**TASK TO COMPLETE:** Set down exactly the lines below, starting at the one that contains "[DFT-r2SCAN] W8O25 (P-4): theoretical" and ending at the one that contains "[r²SCAN+rVV10] HgMg₃Te₄ (P4̄3m, #215): calculated", with both of those lines included and nothing else.
═════ AVAILABLE DATA ═════
DFT results

[r²SCAN+rVV10] In₂Hg₅S₈ (I4̄m2, #119), (112) surface: surface formation energy = 0.48 J/m2
[DFT-r2SCAN] Pa2AlC (P63/mmc): incompressibility = 84 GPa
[HSE06+D3] CdMg₄Te₅ (P6₃/mmc, #194): volume per atom = 25.0 Å3/atom
[G₀W₀@r²SCAN] smithsonite (ZnCO₃): minimum over k of Ec(k) − Ev(k) in r2SCAN-based G0W0 = 7.90 eV, minimum direct gap minus fundamental gap from G0W0 on top of r2SCAN = 0.97 eV
[DFT-r2SCAN] W8O25 (P-4): theoretical energy gap = 2.23 eV
[r²SCAN+rVV10] HgMg₃Te₄ (P4̄3m, #215): calculated density = 4.83 g/cm3, E_hull (compound itself excluded from the hull) = 10 meV per atom, cohesive energy = 2.83 eV per atom
[DFT-r2SCAN] YB₃F₁₂ (R3c, #161) (remark: with most of the surface rearranged): flatness of the Wulff construction = 1
[DFT-HSE06] GaRbO₂ (Pbca, #61): theoretical energy gap = 4.88 eV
═════
**WORKED SOLUTION:**
[DFT-r2SCAN] W8O25 (P-4): theoretical energy gap = 2.23 eV
[r²SCAN+rVV10] HgMg₃Te₄ (P4̄3m, #215): calculated density = 4.83 g/cm3, E_hull (compound itself excluded from the hull) = 10 meV per atom, cohesive energy = 2.83 eV per atom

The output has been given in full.